● **DIRECTIONS FOR THIS TASK**:
Go through the data below line by line. Give only the number of lines that contain "conducts".

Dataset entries
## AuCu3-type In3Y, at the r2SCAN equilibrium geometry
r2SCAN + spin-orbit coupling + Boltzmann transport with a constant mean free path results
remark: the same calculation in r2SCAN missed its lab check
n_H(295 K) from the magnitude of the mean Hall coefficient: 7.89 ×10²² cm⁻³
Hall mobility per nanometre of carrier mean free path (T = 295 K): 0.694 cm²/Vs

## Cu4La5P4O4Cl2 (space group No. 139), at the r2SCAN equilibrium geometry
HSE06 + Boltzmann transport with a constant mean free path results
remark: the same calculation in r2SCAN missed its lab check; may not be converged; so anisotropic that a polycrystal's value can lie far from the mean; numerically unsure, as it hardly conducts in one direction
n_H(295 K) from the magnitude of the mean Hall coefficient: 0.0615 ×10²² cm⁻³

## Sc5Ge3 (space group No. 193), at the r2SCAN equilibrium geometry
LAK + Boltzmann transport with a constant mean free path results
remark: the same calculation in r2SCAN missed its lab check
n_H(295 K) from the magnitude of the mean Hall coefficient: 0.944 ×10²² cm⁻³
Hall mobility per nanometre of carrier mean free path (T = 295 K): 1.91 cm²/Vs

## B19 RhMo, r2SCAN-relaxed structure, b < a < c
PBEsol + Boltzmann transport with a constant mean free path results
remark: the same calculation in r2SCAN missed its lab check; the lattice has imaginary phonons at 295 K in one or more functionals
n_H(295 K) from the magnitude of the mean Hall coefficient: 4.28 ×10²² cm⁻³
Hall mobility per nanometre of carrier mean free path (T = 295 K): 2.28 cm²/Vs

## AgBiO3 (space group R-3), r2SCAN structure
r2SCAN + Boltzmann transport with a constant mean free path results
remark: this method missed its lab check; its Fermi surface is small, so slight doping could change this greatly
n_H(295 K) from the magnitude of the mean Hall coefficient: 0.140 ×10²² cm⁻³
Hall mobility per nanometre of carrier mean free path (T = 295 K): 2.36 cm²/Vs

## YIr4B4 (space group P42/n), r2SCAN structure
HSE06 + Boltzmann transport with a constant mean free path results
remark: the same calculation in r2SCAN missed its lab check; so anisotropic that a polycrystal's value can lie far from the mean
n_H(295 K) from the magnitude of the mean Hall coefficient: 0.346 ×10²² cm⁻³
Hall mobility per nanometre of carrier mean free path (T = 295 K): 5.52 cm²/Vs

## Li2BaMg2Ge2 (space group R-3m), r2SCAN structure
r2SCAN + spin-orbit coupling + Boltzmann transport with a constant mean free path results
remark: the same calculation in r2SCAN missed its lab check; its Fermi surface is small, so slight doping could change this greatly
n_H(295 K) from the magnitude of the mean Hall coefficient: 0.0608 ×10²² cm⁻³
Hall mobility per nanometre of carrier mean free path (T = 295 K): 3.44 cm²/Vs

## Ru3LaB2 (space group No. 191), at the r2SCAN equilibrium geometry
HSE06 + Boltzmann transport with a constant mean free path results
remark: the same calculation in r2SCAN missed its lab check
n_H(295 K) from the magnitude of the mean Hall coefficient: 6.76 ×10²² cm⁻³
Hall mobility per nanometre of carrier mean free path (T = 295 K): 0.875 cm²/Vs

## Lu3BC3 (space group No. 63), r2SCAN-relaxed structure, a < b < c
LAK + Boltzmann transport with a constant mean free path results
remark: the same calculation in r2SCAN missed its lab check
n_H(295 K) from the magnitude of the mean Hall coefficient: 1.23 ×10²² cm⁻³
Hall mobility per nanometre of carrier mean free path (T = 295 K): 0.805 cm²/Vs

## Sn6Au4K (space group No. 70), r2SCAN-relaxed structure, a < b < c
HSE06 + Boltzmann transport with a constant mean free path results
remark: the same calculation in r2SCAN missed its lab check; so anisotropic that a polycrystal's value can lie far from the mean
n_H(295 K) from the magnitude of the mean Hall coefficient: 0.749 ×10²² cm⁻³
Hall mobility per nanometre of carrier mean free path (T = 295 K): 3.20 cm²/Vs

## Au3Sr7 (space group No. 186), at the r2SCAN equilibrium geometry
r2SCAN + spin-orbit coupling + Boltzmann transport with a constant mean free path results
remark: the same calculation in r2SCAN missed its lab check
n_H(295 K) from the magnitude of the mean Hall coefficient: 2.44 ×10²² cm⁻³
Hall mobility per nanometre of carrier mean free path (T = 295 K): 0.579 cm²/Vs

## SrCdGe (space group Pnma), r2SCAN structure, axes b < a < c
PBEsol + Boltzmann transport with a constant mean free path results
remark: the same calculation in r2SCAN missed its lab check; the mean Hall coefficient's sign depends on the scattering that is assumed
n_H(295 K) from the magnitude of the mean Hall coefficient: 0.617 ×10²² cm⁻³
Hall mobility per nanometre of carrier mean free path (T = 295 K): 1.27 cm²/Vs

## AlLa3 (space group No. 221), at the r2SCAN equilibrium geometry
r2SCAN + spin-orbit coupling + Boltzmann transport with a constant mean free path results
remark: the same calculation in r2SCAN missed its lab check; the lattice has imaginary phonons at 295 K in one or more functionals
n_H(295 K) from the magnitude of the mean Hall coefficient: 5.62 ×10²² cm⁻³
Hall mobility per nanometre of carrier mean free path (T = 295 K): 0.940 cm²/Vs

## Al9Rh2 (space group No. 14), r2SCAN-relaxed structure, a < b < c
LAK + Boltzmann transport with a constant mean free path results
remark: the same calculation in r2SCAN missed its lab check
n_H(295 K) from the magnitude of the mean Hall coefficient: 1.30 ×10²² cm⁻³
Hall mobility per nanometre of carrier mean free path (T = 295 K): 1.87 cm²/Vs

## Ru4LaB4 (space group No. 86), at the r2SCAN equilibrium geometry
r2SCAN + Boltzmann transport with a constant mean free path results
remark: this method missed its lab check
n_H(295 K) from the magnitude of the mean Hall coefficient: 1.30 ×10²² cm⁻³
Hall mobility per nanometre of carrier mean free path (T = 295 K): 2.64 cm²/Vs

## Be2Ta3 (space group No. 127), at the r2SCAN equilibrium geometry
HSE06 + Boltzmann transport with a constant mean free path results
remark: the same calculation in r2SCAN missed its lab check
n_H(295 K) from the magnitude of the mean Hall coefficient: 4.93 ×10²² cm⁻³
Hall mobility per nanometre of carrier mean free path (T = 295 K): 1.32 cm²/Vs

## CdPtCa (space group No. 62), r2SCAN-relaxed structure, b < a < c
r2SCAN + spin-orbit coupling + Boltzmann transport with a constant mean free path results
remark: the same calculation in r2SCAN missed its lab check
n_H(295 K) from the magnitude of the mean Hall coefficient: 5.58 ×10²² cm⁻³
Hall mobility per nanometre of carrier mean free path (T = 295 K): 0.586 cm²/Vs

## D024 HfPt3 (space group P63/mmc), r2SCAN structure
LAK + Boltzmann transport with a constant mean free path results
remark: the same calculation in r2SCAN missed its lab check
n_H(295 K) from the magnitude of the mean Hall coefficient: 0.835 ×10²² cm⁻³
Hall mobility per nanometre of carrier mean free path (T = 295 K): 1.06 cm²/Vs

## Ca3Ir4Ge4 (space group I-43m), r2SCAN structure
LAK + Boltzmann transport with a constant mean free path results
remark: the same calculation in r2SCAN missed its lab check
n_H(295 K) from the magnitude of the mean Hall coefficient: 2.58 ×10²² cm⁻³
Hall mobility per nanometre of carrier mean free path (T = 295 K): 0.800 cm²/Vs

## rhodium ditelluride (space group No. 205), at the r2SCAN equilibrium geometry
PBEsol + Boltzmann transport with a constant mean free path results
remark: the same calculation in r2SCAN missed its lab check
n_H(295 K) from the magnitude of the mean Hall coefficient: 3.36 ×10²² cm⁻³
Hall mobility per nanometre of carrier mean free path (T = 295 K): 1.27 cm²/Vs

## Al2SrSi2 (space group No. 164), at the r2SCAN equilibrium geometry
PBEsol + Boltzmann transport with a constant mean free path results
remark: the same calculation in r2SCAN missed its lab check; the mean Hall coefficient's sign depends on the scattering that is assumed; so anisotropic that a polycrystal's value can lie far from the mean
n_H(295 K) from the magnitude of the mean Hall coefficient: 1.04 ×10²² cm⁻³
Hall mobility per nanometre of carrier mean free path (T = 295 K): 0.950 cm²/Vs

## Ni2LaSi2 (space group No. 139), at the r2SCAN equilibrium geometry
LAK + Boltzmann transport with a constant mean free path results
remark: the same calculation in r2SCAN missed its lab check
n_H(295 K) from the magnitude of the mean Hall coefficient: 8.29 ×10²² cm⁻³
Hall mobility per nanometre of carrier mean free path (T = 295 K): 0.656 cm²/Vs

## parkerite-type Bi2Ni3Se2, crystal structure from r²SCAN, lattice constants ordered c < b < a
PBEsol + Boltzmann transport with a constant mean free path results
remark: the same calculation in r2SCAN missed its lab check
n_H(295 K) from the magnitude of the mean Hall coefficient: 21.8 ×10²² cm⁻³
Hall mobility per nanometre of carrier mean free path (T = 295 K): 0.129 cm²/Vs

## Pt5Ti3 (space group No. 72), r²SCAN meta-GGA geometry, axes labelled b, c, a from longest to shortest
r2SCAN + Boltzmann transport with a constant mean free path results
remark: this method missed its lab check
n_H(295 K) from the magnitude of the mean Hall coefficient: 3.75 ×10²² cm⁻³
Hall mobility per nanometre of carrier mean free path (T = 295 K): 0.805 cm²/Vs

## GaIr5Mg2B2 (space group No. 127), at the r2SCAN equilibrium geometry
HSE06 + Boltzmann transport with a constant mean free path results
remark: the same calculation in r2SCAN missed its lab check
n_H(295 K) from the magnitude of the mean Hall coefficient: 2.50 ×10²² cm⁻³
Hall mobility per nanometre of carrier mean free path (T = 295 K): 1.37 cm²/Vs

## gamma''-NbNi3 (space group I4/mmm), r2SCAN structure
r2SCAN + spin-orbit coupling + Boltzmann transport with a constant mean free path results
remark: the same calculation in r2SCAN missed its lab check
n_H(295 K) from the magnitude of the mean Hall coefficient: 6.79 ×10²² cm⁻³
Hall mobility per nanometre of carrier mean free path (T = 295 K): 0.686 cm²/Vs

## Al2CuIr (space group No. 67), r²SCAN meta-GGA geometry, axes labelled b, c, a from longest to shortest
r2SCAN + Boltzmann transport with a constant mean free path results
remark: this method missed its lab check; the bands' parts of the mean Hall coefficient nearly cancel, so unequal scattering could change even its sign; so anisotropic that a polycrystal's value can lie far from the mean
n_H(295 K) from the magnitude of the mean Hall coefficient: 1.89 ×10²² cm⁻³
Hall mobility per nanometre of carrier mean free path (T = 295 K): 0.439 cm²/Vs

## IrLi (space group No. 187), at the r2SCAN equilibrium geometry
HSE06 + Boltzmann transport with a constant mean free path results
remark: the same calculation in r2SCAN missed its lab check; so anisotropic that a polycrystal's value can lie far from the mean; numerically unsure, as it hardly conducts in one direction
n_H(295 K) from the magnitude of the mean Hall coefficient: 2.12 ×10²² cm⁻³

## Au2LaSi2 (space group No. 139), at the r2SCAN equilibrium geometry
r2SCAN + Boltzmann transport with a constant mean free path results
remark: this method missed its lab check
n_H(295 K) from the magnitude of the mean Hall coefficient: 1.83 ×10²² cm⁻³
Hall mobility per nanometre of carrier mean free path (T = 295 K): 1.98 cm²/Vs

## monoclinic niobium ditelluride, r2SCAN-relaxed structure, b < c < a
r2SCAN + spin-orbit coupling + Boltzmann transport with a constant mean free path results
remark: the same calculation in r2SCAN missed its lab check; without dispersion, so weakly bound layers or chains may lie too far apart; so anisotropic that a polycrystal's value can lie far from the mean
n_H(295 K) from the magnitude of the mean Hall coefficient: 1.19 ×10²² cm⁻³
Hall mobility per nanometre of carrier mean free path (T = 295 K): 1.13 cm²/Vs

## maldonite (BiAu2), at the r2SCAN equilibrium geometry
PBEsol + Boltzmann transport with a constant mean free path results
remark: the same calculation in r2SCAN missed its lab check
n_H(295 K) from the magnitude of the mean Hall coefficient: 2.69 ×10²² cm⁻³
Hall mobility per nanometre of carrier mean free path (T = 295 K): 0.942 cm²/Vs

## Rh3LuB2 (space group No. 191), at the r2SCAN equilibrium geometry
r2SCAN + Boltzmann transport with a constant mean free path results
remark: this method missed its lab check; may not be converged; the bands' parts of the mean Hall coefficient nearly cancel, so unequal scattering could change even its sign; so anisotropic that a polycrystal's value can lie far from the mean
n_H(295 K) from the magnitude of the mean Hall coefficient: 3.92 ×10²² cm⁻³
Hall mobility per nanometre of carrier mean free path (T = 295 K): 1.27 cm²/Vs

● **YOUR SOLUTION**:
2